From the entries below, copy exactly the lines from the one that contains "A: The formation energy is 1.72 eV." through the one that contains "Answer: Schottky barrier", both included, and only those.

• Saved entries

_ _ _

Neural-network predictions for known or invented materials.

Task: estimate the ML-r²SCAN+rVV10 result for Mg₂Pb₂AsP₃ (C2, no. 5).
Answer: formation energy from the elements -0.22 eV per atom

Q: What does ML-r²SCAN+rVV10 give for Ta₄Mo₁₀P₇S₁₄ (P2/m, no. 10)?
A: The predicted energy band gap is 0.00 eV.

Task: estimate the ML-r²SCAN with hybrid band edges result for a film of a-Hf₀.₉Ta₀.₁O₁.₄₉P₀.₃₇ on 1L WS₂ (remark: a learned potential made the glass; this method failed a lab check).
Answer: conduction band offset (insulator relative to the semiconductor) 1.47 eV

Task: estimate the ML-r²SCAN+rVV10 result for a-Ge₀.₀₈Si₀.₁₆Te₀.₇₆ (remark: a learned potential made the glass).
Answer: density 4.97 g/cm³

Task: estimate the ML-hybrid DFT (HSE06) result for a native calcium interstitial in Ca₂Si (dicalcium silicide) (Pnma, no. 62) (remark: further charges may be stable).
Answer: (1+/0) level relative to the valence band maximum 0.68 eV

Q: What does ML-r²SCAN+rVV10 give for amorphous silicon aluminum zirconium oxynitride (Al/(Si+Al+Zr) = 0.22, Zr/(Si+Al+Zr) = 0.22, N/(N+O) = 0.11) (remark: a learned potential made the glass)?
A: The density is 3.19 g/cm³.

Q: What does ML-r²SCAN+rVV10 with HSE06 band edges give for carbon incorporated on the antimony sublattice in SrLaSbTe (R3m, no. 160) (remark: further charges may be stable)?
A: The (0/1−) level relative to the valence band maximum is 0.16 eV.

Task: estimate the ML-RPBE result for the (114) surface of MnPd₇Sb₂Te₂ (I4/mmm, no. 139).
Answer: RPBE ΔE_ads(*N) 1.39 eV

Task: estimate the ML-hybrid DFT (HSE06) result for Na₄IrO₄ (I4/m, no. 87).
Answer: optical permittivity ε_opt 3.42

Q: What does ML-r²SCAN+rVV10 give for a Sn(100)/Co2Si-type Ni₂Si(101) stack (remark: this method failed a lab check)?
A: The ideal work of separation is 2.17 J/m2.

Q: What does ML-DFT (r2SCAN) give for ZnHfPdCu (F4̄3m, no. 216)?
A: The plasma frequency is 5.26 eV.

Task: estimate the ML-r²SCAN+rVV10 result for the (102) surface of Ti6Nb4GaGe3 (P1).
Answer: E_surf 2.36 J/m2

Q: What does an ML model of a learned potential give for amorphous Sb19Ga8Se73?
A: The density is 4.87 g/cm³.

Q: What does ML-r²SCAN+rVV10 give for monolayer BiOBr on VSe2?
A: The unrelaxed work of separation W_sep is 0.24 J/m2.

Q: What does ML-r²SCAN+rVV10 with HSE06 band edges give for SiO₂(100) (P4₃2₁2) on orthorhombic Ba₂ZnSb₂(010)?
A: The valence band offset (film relative to the substrate) is -4.62 eV.

Task: estimate the ML-DFT (r2SCAN) result for a neutral Ga vacancy in Ca4Ga2Si2O11 (C2) (Ga-rich).
Answer: formation energy 8.65 eV

Task: estimate the ML model of a learned potential result for amorphous aluminum silicon lanthanum oxynitride (Si/(Al+Si+La) = 0.36, La/(Al+Si+La) = 0.26, N/(N+O) = 0.1).
Answer: density 3.82 g/cm³

Task: estimate the ML-DFT (r2SCAN) result for Sr₂YTaO₆ (strontium yttrium tantalate) (P1, no. 1).
Answer: predicted energy band gap 4.42 eV

Task: estimate the ML-r²SCAN+rVV10 result for the hexagonal Cr₂AlC(101̄0)/trigonal SiO₂(101̄1) interface, fit 3 (remark: this method failed a lab check).
Answer: ideal work of separation 1.89 J/m2

Q: What does ML-r²SCAN with HSE06 band edges give for Sb on Rh's site in SrCuRhS3 (P-31m) (remark: further charges may be stable)?
A: The (0/1−) level relative to the valence band maximum is 1.21 eV.

Task: estimate the ML-DFT (r2SCAN) result for one germanium and one rhodium atom with their lattice sites swapped in YRhGe₃ (Cmmm, no. 65) (charge: 0).
Answer: formation energy of a close antisite pair 1.38 eV

Q: What does ML-r²SCAN+U and HSE06 give for VOF (P21/c)?
A: The optical permittivity ε_opt is 4.00.

Q: What does ML-r²SCAN+rVV10 with HSE06 band edges give for tetragonal InGaAs₂(100) [zincblende (110)] on orthorhombic P(010)?
A: The valence band offset (film relative to the substrate) is -0.32 eV.

Q: What does ML-HSE06 + spin-orbit coupling give for In0.3125Ga0.6875As0.0625Sb0.9375/In0.125Al0.375Ga0.5Sb on GaSb(001) (remark: this method failed a lab check)?
A: The valence band offset (first layer relative to the second layer) is 0.18 eV.

Task: estimate the ML-DFT (r2SCAN) result for Zn₂GeO₄ (zinc germanate) (Pnma, no. 62) (at 300 kelvin).
Answer: κ_lat without phonon-isotope scattering 10.9 W m⁻¹ K⁻¹

Q: What does ML-DFT (r2SCAN) give for a neutral germanium vacancy in Mn₁₃Ge₂ (P3̄m1, no. 164) (Ge-rich limit)?
A: The formation energy is 1.91 eV.

Q: What does ML-hybrid DFT (HSE06) give for a neutral sulfur vacancy in Be₃Hg₂S₅ (Ccc2, no. 37) (S-rich limit)?
A: The formation energy is 1.72 eV.

Task: estimate the ML-r²SCAN+rVV10 with HSE06 band edges result for As(0001)/1L BiOI (remark: this method failed a lab check).
Answer: Schottky barrier height for electrons -0.18 eV

Q: What does ML-r²SCAN+rVV10 give for a-Ca₀.₅₃Al₀.₄₇O₁.₂₃₅ (remark: a learned potential made the glass)?
A: The ΔE_form is -3.25 eV per atom.

Q: What does ML-DD-RSH-CAM give for O vacancy in La2Ge2O5S2 (I4/mmm) (remark: further charges may be stable)?
A: The (1+/0) level relative to the valence band maximum is 1.66 eV.

Task: estimate the ML-r²SCAN+rVV10 result for C₁₀H₁₄Cl₄ (P2₁, no. 4) (remark: without LO-TO splitting).
Answer: top zone-centre optical mode 3149 cm-1

Q: What does ML-r²SCAN with HSE06's shift give for amorphous Na27Zn27Si26Ba20 oxide (remark: a learned potential made the glass; this method failed a lab check)?
A: The predicted Tauc-plot optical bandgap is 3.98 eV.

_ _ _

• WRITTEN REPLY
A: The formation energy is 1.72 eV.

Task: estimate the ML-r²SCAN+rVV10 with HSE06 band edges result for As(0001)/1L BiOI (remark: this method failed a lab check).
Answer: Schottky barrier height for electrons -0.18 eV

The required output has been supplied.